DESCRIPTION OF THE TASK:
All lines below are to be output exactly as they stand.

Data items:
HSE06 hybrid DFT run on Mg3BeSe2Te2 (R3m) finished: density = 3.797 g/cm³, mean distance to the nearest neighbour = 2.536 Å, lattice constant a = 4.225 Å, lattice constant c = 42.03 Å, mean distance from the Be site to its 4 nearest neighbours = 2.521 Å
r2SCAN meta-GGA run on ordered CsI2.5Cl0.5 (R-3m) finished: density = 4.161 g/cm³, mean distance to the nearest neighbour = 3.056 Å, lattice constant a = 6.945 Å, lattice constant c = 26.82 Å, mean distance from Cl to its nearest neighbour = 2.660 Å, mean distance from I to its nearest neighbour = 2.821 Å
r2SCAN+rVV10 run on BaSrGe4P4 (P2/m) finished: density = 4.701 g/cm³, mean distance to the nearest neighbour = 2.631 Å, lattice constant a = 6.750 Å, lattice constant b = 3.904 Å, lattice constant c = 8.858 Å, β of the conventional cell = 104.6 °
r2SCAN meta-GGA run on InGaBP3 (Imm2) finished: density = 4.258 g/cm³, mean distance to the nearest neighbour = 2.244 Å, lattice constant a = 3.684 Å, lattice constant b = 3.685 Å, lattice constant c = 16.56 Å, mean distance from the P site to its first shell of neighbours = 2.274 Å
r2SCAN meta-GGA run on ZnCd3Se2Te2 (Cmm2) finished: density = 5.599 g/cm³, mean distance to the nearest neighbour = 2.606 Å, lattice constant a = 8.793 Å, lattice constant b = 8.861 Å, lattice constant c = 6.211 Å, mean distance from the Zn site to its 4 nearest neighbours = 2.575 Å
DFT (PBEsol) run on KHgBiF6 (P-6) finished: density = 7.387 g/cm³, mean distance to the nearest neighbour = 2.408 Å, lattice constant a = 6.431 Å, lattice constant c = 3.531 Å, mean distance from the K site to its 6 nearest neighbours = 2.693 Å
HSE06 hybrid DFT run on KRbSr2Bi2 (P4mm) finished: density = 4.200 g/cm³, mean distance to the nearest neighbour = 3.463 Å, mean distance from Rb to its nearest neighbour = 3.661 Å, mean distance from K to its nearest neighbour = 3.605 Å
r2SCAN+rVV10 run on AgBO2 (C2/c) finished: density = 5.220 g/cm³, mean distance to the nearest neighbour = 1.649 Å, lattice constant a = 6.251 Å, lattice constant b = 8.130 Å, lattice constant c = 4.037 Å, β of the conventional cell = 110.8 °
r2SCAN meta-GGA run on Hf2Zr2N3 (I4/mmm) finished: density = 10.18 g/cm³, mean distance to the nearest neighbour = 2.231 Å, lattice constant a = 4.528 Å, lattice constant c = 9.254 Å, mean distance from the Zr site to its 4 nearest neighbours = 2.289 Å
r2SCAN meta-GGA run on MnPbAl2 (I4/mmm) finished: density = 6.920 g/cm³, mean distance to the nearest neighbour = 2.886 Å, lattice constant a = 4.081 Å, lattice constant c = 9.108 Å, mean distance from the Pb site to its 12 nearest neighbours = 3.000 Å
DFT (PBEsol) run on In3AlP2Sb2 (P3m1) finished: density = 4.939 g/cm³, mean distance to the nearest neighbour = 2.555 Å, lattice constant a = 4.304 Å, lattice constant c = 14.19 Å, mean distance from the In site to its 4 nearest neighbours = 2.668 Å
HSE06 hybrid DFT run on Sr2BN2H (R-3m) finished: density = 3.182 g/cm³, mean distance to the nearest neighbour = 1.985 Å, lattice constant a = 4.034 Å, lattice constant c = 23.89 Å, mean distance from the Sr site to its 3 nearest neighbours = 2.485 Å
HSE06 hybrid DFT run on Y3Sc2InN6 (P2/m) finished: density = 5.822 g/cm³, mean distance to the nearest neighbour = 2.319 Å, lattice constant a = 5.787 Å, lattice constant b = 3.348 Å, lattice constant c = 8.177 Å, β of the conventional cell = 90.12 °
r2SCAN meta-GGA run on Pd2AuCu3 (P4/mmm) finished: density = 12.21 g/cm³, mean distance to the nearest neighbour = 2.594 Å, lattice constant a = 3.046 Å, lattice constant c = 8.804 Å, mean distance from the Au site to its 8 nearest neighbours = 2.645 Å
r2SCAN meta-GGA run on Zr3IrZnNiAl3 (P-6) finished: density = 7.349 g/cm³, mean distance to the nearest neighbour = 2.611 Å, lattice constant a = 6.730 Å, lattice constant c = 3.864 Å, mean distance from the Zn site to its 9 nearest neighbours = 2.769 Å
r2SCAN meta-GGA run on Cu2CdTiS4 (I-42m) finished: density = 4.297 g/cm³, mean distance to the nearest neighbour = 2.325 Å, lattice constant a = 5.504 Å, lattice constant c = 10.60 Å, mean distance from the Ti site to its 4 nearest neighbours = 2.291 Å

REPLY:
HSE06 hybrid DFT run on Mg3BeSe2Te2 (R3m) finished: density = 3.797 g/cm³, mean distance to the nearest neighbour = 2.536 Å, lattice constant a = 4.225 Å, lattice constant c = 42.03 Å, mean distance from the Be site to its 4 nearest neighbours = 2.521 Å
r2SCAN meta-GGA run on ordered CsI2.5Cl0.5 (R-3m) finished: density = 4.161 g/cm³, mean distance to the nearest neighbour = 3.056 Å, lattice constant a = 6.945 Å, lattice constant c = 26.82 Å, mean distance from Cl to its nearest neighbour = 2.660 Å, mean distance from I to its nearest neighbour = 2.821 Å
r2SCAN+rVV10 run on BaSrGe4P4 (P2/m) finished: density = 4.701 g/cm³, mean distance to the nearest neighbour = 2.631 Å, lattice constant a = 6.750 Å, lattice constant b = 3.904 Å, lattice constant c = 8.858 Å, β of the conventional cell = 104.6 °
r2SCAN meta-GGA run on InGaBP3 (Imm2) finished: density = 4.258 g/cm³, mean distance to the nearest neighbour = 2.244 Å, lattice constant a = 3.684 Å, lattice constant b = 3.685 Å, lattice constant c = 16.56 Å, mean distance from the P site to its first shell of neighbours = 2.274 Å
r2SCAN meta-GGA run on ZnCd3Se2Te2 (Cmm2) finished: density = 5.599 g/cm³, mean distance to the nearest neighbour = 2.606 Å, lattice constant a = 8.793 Å, lattice constant b = 8.861 Å, lattice constant c = 6.211 Å, mean distance from the Zn site to its 4 nearest neighbours = 2.575 Å
DFT (PBEsol) run on KHgBiF6 (P-6) finished: density = 7.387 g/cm³, mean distance to the nearest neighbour = 2.408 Å, lattice constant a = 6.431 Å, lattice constant c = 3.531 Å, mean distance from the K site to its 6 nearest neighbours = 2.693 Å
HSE06 hybrid DFT run on KRbSr2Bi2 (P4mm) finished: density = 4.200 g/cm³, mean distance to the nearest neighbour = 3.463 Å, mean distance from Rb to its nearest neighbour = 3.661 Å, mean distance from K to its nearest neighbour = 3.605 Å
r2SCAN+rVV10 run on AgBO2 (C2/c) finished: density = 5.220 g/cm³, mean distance to the nearest neighbour = 1.649 Å, lattice constant a = 6.251 Å, lattice constant b = 8.130 Å, lattice constant c = 4.037 Å, β of the conventional cell = 110.8 °
r2SCAN meta-GGA run on Hf2Zr2N3 (I4/mmm) finished: density = 10.18 g/cm³, mean distance to the nearest neighbour = 2.231 Å, lattice constant a = 4.528 Å, lattice constant c = 9.254 Å, mean distance from the Zr site to its 4 nearest neighbours = 2.289 Å
r2SCAN meta-GGA run on MnPbAl2 (I4/mmm) finished: density = 6.920 g/cm³, mean distance to the nearest neighbour = 2.886 Å, lattice constant a = 4.081 Å, lattice constant c = 9.108 Å, mean distance from the Pb site to its 12 nearest neighbours = 3.000 Å
DFT (PBEsol) run on In3AlP2Sb2 (P3m1) finished: density = 4.939 g/cm³, mean distance to the nearest neighbour = 2.555 Å, lattice constant a = 4.304 Å, lattice constant c = 14.19 Å, mean distance from the In site to its 4 nearest neighbours = 2.668 Å
HSE06 hybrid DFT run on Sr2BN2H (R-3m) finished: density = 3.182 g/cm³, mean distance to the nearest neighbour = 1.985 Å, lattice constant a = 4.034 Å, lattice constant c = 23.89 Å, mean distance from the Sr site to its 3 nearest neighbours = 2.485 Å
HSE06 hybrid DFT run on Y3Sc2InN6 (P2/m) finished: density = 5.822 g/cm³, mean distance to the nearest neighbour = 2.319 Å, lattice constant a = 5.787 Å, lattice constant b = 3.348 Å, lattice constant c = 8.177 Å, β of the conventional cell = 90.12 °
r2SCAN meta-GGA run on Pd2AuCu3 (P4/mmm) finished: density = 12.21 g/cm³, mean distance to the nearest neighbour = 2.594 Å, lattice constant a = 3.046 Å, lattice constant c = 8.804 Å, mean distance from the Au site to its 8 nearest neighbours = 2.645 Å
r2SCAN meta-GGA run on Zr3IrZnNiAl3 (P-6) finished: density = 7.349 g/cm³, mean distance to the nearest neighbour = 2.611 Å, lattice constant a = 6.730 Å, lattice constant c = 3.864 Å, mean distance from the Zn site to its 9 nearest neighbours = 2.769 Å
r2SCAN meta-GGA run on Cu2CdTiS4 (I-42m) finished: density = 4.297 g/cm³, mean distance to the nearest neighbour = 2.325 Å, lattice constant a = 5.504 Å, lattice constant c = 10.60 Å, mean distance from the Ti site to its 4 nearest neighbours = 2.291 Å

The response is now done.